* [EXERCISE AIM]: A verbatim copy of the lines starting at the one with "- CuNpPO in" and ending at the last line below is required; include nothing else.

* [ENTRIES SHOWN]:
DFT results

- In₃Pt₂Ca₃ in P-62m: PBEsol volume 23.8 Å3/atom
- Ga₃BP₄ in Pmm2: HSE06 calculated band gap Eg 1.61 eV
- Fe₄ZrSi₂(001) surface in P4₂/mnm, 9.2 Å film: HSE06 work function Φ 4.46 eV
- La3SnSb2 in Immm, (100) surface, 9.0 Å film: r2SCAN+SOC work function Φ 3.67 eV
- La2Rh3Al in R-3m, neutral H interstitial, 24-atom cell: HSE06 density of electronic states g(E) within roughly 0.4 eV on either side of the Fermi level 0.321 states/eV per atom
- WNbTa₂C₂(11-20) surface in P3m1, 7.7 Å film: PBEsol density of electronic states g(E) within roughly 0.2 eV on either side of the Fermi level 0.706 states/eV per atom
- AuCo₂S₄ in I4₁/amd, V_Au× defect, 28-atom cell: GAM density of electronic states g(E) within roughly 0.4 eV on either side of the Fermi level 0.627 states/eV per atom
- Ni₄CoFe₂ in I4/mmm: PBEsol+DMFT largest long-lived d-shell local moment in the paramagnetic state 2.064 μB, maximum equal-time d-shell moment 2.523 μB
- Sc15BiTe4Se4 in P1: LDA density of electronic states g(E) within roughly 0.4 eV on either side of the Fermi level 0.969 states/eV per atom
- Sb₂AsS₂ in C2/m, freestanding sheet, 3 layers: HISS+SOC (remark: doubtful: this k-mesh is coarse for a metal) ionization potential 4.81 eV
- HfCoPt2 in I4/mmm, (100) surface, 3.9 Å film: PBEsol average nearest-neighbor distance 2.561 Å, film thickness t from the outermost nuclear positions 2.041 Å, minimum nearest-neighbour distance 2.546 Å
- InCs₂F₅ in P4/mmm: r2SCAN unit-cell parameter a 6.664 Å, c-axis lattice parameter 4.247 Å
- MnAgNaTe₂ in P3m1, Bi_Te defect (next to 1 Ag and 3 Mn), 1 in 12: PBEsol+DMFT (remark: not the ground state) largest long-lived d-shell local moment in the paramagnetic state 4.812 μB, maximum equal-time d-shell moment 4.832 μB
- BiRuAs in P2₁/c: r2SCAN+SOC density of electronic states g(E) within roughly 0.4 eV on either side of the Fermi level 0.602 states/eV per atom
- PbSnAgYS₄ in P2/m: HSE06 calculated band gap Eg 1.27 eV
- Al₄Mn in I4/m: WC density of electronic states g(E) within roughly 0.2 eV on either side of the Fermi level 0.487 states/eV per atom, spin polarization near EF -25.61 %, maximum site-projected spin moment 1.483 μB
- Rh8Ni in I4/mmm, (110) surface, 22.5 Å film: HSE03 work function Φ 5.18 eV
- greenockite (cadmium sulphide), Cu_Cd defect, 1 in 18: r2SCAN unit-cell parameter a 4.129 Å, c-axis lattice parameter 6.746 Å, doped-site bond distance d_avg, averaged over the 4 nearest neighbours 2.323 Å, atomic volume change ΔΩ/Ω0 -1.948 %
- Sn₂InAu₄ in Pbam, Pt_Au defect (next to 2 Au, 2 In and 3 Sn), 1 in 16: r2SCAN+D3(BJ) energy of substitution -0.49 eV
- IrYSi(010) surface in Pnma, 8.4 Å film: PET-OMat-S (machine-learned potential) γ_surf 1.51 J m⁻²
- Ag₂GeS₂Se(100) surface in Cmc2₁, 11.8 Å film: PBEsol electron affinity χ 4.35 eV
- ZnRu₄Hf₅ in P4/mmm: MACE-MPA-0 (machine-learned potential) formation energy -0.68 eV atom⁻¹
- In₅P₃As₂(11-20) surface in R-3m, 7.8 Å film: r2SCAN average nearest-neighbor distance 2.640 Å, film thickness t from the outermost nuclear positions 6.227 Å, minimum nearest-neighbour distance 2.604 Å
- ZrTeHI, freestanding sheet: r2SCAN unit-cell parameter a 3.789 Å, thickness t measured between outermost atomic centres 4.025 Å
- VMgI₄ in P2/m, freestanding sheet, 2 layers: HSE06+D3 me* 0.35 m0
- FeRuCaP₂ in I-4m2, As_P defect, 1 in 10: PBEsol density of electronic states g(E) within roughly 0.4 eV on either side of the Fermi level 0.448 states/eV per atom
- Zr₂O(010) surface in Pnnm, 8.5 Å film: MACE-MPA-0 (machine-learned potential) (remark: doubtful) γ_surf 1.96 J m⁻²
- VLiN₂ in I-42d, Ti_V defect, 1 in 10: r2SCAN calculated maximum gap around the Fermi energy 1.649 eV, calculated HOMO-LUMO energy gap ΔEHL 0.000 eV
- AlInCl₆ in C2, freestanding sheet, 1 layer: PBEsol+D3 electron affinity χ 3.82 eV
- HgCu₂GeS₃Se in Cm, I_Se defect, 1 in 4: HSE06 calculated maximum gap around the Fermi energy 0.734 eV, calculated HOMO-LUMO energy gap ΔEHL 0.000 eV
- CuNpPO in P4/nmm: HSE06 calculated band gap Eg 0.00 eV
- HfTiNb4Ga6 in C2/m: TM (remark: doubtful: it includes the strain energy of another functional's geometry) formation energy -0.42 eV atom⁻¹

* [OUTPUT FOR THIS TASK]:
- CuNpPO in P4/nmm: HSE06 calculated band gap Eg 0.00 eV
- HfTiNb4Ga6 in C2/m: TM (remark: doubtful: it includes the strain energy of another functional's geometry) formation energy -0.42 eV atom⁻¹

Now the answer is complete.